WHAT THIS TASK INVOLVES —
Repeat the lines of the data that follow, please, starting at the first and stopping after the one with "1. α-quartz SiO<sub>2</sub>".
Top of SUPPLIED MATERIAL
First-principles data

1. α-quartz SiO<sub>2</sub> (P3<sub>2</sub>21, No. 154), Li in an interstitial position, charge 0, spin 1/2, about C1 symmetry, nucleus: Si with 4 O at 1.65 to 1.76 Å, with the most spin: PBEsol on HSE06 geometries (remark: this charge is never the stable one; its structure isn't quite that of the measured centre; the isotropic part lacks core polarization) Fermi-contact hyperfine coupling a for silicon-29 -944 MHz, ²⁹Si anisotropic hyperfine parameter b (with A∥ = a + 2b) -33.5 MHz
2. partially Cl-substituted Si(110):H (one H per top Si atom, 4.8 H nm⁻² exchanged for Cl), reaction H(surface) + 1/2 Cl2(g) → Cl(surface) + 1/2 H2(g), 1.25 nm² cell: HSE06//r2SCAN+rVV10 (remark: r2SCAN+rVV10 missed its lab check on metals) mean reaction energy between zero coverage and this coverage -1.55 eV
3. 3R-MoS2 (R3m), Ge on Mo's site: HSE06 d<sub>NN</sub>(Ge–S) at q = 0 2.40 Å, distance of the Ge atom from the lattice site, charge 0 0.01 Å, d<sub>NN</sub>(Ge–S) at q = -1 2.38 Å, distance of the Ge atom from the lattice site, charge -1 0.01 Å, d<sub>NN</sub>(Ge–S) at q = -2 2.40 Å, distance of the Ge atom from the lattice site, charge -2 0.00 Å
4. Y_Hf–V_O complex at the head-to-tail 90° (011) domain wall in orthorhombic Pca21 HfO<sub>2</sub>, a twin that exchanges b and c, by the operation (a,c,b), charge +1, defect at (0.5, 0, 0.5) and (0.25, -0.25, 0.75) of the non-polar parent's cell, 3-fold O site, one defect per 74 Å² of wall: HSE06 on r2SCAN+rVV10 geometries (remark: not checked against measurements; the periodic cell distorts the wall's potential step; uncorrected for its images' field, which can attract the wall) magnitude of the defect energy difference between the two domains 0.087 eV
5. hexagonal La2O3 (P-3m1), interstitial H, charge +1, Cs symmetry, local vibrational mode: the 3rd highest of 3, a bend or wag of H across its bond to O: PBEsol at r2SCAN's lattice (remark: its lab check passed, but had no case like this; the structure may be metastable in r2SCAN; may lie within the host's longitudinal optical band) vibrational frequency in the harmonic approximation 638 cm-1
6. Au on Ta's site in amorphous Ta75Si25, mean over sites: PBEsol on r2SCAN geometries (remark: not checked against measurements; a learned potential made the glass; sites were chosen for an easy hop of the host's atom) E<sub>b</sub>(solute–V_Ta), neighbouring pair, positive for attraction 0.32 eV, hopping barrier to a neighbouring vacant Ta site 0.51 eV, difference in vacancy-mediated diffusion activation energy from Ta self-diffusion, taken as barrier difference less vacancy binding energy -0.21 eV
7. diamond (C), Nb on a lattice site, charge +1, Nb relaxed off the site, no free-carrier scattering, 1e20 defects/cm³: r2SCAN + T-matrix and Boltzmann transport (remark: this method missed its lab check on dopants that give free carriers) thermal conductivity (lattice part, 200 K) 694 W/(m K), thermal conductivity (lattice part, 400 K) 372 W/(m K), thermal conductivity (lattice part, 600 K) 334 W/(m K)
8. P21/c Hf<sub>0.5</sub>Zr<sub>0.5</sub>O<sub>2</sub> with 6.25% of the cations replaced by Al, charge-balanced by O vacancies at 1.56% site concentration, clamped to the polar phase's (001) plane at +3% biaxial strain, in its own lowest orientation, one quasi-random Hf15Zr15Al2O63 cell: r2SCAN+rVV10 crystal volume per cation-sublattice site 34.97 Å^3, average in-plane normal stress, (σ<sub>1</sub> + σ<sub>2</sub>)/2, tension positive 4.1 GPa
Bottom of SUPPLIED MATERIAL
TASK SOLUTION —
First-principles data

1. α-quartz SiO<sub>2</sub> (P3<sub>2</sub>21, No. 154), Li in an interstitial position, charge 0, spin 1/2, about C1 symmetry, nucleus: Si with 4 O at 1.65 to 1.76 Å, with the most spin: PBEsol on HSE06 geometries (remark: this charge is never the stable one; its structure isn't quite that of the measured centre; the isotropic part lacks core polarization) Fermi-contact hyperfine coupling a for silicon-29 -944 MHz, ²⁹Si anisotropic hyperfine parameter b (with A∥ = a + 2b) -33.5 MHz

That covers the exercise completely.